*EXERCISE DESCRIPTION*:
Work out how many lines below contain the word "single". Only the number is wanted.

(DATA TO USE Opens)

A fitted model's guesses for real and hypothetical materials (not simulated directly)

BeRaTeS [R3m] / ML-r2SCAN+rVV10 and r2SCAN / electron polaron mass 0.58 m_e
Ni3Co2 [R-3m, rhombohedral] / ML-DFT (r2SCAN) / states at the Fermi level 0.95 per eV per atom
Ag9Pd2Sr3 [Immm, orthorhombic] / ML-DFT (r2SCAN) / unscreened plasma energy of free electrons 4.56 eV
Pd5Fe3 [Cmmm, orthorhombic] / ML-DFT (r2SCAN) / plasmonic quality −ε1/ε2 at 633 nm 0.31
TlMn(CO3)F [P-6c2] / ML-r2SCAN+U and HSE06 / largest harvesting figure 0.70 GPa
Sn4TeO5 [C2/m, monoclinic] / ML-r2SCAN+rVV10 / hydrostatic bulk modulus 27 GPa
U3Ga2O2 [R-3m] / ML-DFT (r2SCAN) / density 11.3 g/cm³
Ga6HoYSb4Se10 [I23, cubic] / ML-hybrid DFT (HSE06) (remark: 4f levels left out) / predicted least direct gap 1.45 eV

Properties predicted by machine learning for possibly hypothetical materials.

With an ML model of a dielectric-dependent hybrid + spin-orbit coupling, we obtain for the β-Al₀.₂₅In₀.₂₅Ga₁.₅O₃/β-(Al₀.₆₂₅Ga₀.₃₇₅)₂O₃ heterojunction, strained to β-Al₀.₅Ga₁.₅O₃ (010) (remark: this method failed a lab check) a ΔEc (β-Al₁.₂₅Ga₀.₇₅O₃ relative to β-Al₀.₂₅In₀.₂₅Ga₁.₅O₃) of 1.37 eV. Calculations on the Ru(Sr) alloy at 800 K with ML-DFT-r2SCAN yield a GB segregation free energy of -1.65 eV. With ML-DFT-r2SCAN, we obtain for HfPbSr₂O₆ [P2₁/c] a r2SCAN-calculated ε_inf of 4.49. Calculations on a film of cubic ZnGa₂O₄ (111) on tetragonal ZrO₂ (101) with ML-r2SCAN+rVV10 with HSE06 band edges yield a ΔEv (ZnGa₂O₄ relative to ZrO₂) of 0.86 eV. Calculations on Au₂CuGa₆Zn₆Mg₅ [I4/mmm] with ML-DFT-r2SCAN yield an unscreened plasma frequency of 6.50 eV. Calculations on amorphous As18Si7S56Te19 with ML-DFT-HSE06 (remark: a learned potential made the glass) yield an estimated gap without tail states of 2.15 eV. With ML-r2SCAN+U, we obtain for WSn₄V₂ScO₁₂ [R3̄m] (for T = 300 K) a κL (isotopically pure) of 2.83 W/mK. Calculations on the (412) NiScSi surface [P2₁3] with ML-DFT-r2SCAN yield a surface formation energy of 1.79 J/m².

A fitted model's guesses for possibly hypothetical materials:

[ML-r2SCAN+rVV10] ZnTh6SiP10 (Fdd2, orthorhombic): G = 50 GPa
[an ML model of a dielectric-dependent hybrid + spin-orbit coupling] β-Al0.25In0.25Ga1.5O3/β-(AlxGa1−x)2O3 (x = 0.375) heterojunction, strained to β-Al0.25In0.25Ga1.5O3 (−201) (remark: this method failed a lab check): valence band offset of the first layer with respect to the second layer = 0.17 eV
[ML-r²SCAN] CrSc10Sb5 (I422, tetragonal): predicted band gap = 0.00 eV
[ML-r²SCAN] Ag2NaAsS4 (I-42m, tetragonal): conduction-band effective mass = 0.28 m_0
[ML-HSE06 + spin-orbit coupling] AlAs1−xPx (x = 0.125)/In0.3125Al0.6875As0.875P0.125 heterojunction, strained to GaAs (001) (remark: this method failed a lab check): valence band offset of the first layer with respect to the second layer = -0.31 eV
[ML-r²SCAN] PtNi3Yb9Sr3Se2 (R3, rhombohedral): predicted band gap = 0.00 eV
[ML-r²SCAN] Pd4Cu6Pt8Ru9 (Cm, monoclinic): incompressibility = 244 GPa
[ML-r²SCAN] Ti5Sc12N18 (P-1, triclinic), (101) surface plane: work function φ = 2.77 eV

Properties predicted by machine learning for real and hypothetical materials (not first-principles results):

Task: estimate the ML-DFT-r2SCAN result for Pt2Sn3 on CdSe(000-1).
Answer: specific interface energy γi 0.67 J m⁻²

Task: estimate the ML-DFT-r2SCAN result for the c-BN(001)/ZrRu2 interface.
Answer: specific interface energy γi 3.18 J m⁻²

Q: What does ML-DFT-r2SCAN give for the Ga2AsP(001)/Nb3Au2 interface?
A: The specific interface energy γi is 0.42 J m⁻².

Task: estimate the ML-DFT-r2SCAN result for the Si(100)/HfW2 interface.
Answer: specific interface energy γi 0.31 J m⁻²

Q: What does ML-DFT-r2SCAN give for the AlGaN2(0001)/ScRe2 interface?
A: The specific interface energy γi is -0.48 J m⁻².

Task: estimate the ML-DFT-r2SCAN result for the 3C-SiC(100)/ZrNi2Ga interface.
Answer: specific interface energy γi 1.31 J m⁻²

Task: estimate the ML-DFT-r2SCAN result for the O-terminated diamond(110)/YCu5 interface.
Answer: specific interface energy γi -0.81 J m⁻²

Task: estimate the ML-DFT-r2SCAN result for the AlGaAs2(001)/ZrOs interface.
Answer: specific interface energy γi 0.71 J m⁻²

Sr3SeS2 [P-3m1] by ML-r2SCAN and r2SCAN+rVV10 → optical permittivity ε_opt 4.46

ML-r2SCAN meta-GGA gives the (011̄5) Pd₅Ge surface [R32] a surface formation energy of 1.43 J/m². ML-r2SCAN+rVV10 predicts that the (011̄) Li₁₀Mg₂ZnCdAs₆ surface [P1̄] has a surface formation energy of 0.63 J/m².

CrP2 on 4H-SiC(000-1) was studied in ML-r²SCAN, where its areal energy density of the interface equals 1.76 J/m2.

Machine-learning estimates (not calculations).

With ML-hybrid DFT (HSE06), we obtain for monoclinic CsBi(CO$_{3}$)$_{2}$ (space group C2/c, #15) an estimated band gap of 5.51 eV. Calculations on YHS (space group P-6m2) with ML-DD-r²SCANH with spin-orbit coupling yield an estimated band gap of 2.74 eV. With ML-hybrid DFT (HSE06), we obtain for CsTi11Bi3 (space group P-3m1) an estimated band gap of 0.00 eV. Calculations on La2LiScO5 (space group Cmc21) with ML-hybrid DFT (HSE06) yield an estimated band gap of 4.78 eV.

an aluminum arsenide/Zn0.5Hg0.5S heterostructure grown on GaAs(110) was studied in ML-HSE06+SOC (remark: this method failed a lab check), where its band offset VBM(AlAs) − VBM(Hg0.5Zn0.5S) equals 0.6 eV.
Within ML-HSE06+SOC, a Cd0.625Zn0.375Se/cadmium sulfide heterostructure grown on InP(001) (remark: this method failed a lab check) is found to have a band offset VBM(Zn0.375Cd0.625Se) − VBM(CdS) of 0.6 eV.
an In0.0625Al0.5Ga0.4375As/Ga0.8125Al0.1875As heterostructure grown on GaAs(001) was studied in ML-HSE06+SOC (remark: this method failed a lab check), where its band offset VBM(In0.0625Al0.5Ga0.4375As) − VBM(Al0.1875Ga0.8125As) equals -0.1 eV.
Within ML-HSE06+SOC, a Ga0.375In0.625P/GaP0.4375As0.5625 heterostructure grown on InP(001) (remark: this method failed a lab check) is found to have a band offset VBM(In0.625Ga0.375P) − VBM(GaAs0.5625P0.4375) of -0.4 eV.
In0.875Al0.125P/In0.25Al0.75As on In0.3Ga0.7As(001) was studied in ML-HSE06+SOC (remark: this method failed a lab check), where its band offset VBM(In0.875Al0.125P) − VBM(In0.25Al0.75As) equals -0.1 eV.
Within ML-HSE06+SOC, a Ga0.625In0.375As/Si0.21875Ge0.71875Sn0.0625 heterostructure grown on Ge(110) (remark: this method failed a lab check) is found to have a band offset VBM(In0.375Ga0.625As) − VBM(Si0.21875Ge0.71875Sn0.0625) of -0.3 eV.
Within ML-HSE06+SOC, a Ga0.1875Al0.8125As/gallium arsenide heterostructure grown on Ge(001) (remark: this method failed a lab check) is found to have a band offset VBM(Al0.8125Ga0.1875As) − VBM(GaAs) of -0.5 eV.
In0.5625Al0.4375As/Al0.9375Ga0.0625As0.8125Sb0.1875 on InP(110) was studied in ML-HSE06+SOC (remark: this method failed a lab check), where its band offset VBM(In0.5625Al0.4375As) − VBM(Al0.9375Ga0.0625As0.8125Sb0.1875) equals 0.0 eV.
Machine-learning estimates.

| compound | symmetry | method | electronic permittivity |
|---|---|---|---|
| Ca6Mn3WC8N13 | P2_1 | ML-r2SCAN | 4.9 |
{"compound": "rhombohedral Zn2PoS", "space_group": "R3m, rhombohedral", "method": "ML-r2SCAN", "remark": "without LO-TO splitting", "highest zone-center phonon frequency [cm⁻¹]": 275}
{"compound": "orthorhombic SrCaZnSbAs", "space_group": "Cmc21, orthorhombic", "system": "(100) slab, from the bulk band edges", "method": "ML-HSE06", "ionization potential [eV]": 3.73}
{"compound": "Zn(0001)/single-layer InSe junction", "method": "ML-r²SCAN+rVV10", "unrelaxed work of separation [J/m²]": 0.35}
{"compound": "orthorhombic Ca6Cs5Ga", "space_group": "Cmmm, orthorhombic", "method": "ML-r2SCAN", "estimated band gap [eV]": 0.00}
{"compound": "monoclinic AgCuSb2Se4", "space_group": "P21/c, monoclinic", "system": "Mg substituting for Cu (MgCu)", "method": "ML-HSE06", "remark": "further charges may be stable", "transition level above valence band (+1/0) [eV]": 1.26}
{"compound": "rhombohedral GaPa3O8", "space_group": "R-3m, rhombohedral", "method": "ML-r²SCAN+rVV10", "shear modulus [GPa]": 56}
{"compound": "amorphous Sn62Mo38 oxynitride with 20% N", "method": "ML-r2SCAN", "remark": "a learned potential made the glass", "static dielectric constant": 18.9}
{"compound": "NbC(100)/single-layer ZrNCl junction", "method": "ML-r²SCAN+rVV10 with HSE06 band edges", "remark": "this method failed a lab check", "electron barrier [eV]": 0.06}
{"compound": "monoclinic CaCoN3", "space_group": "C2/m, monoclinic", "method": "ML-r²SCAN and HSE06", "static dielectric constant": 10.9}
{"compound": "triclinic C12H9Br3N2Zn", "space_group": "P-1, triclinic", "method": "ML-HSE06", "estimated band gap [eV]": 3.10}
{"compound": "BaAg2SnS4", "space_group": "I-42m", "system": "(211) surface, from the bulk band edges", "method": "ML-HSE06", "ionization potential [eV]": 5.11}
{"compound": "Sr4MgBeSi4O14", "space_group": "P-4", "method": "ML-r2SCAN", "static dielectric constant": 8.5}
{"compound": "rhombohedral CaSnF6(01-12) on zircon-type GdVO4(110)", "method": "ML-r²SCAN+rVV10", "remark": "this method failed a lab check", "work of separation [J/m²]": 1.02}
{"compound": "cubic CdTe(100)/hexagonal BN(0001) stack", "method": "ML-r²SCAN+rVV10 with HSE06 band edges", "valence offset (film less substrate) [eV]": 1.88}
{"compound": "La5RhSe4", "space_group": "I4/m", "method": "ML-r2SCAN", "resistivity at 300 K [μΩ cm]": 99}
{"compound": "Re2P on Si(111), with segregated Cl", "method": "ML-r²SCAN with HSE06 band edges", "remark": "this method failed a lab check", "electron barrier [eV]": 0.41}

(DATA TO USE Closes)

*YOUR SOLUTION*:
2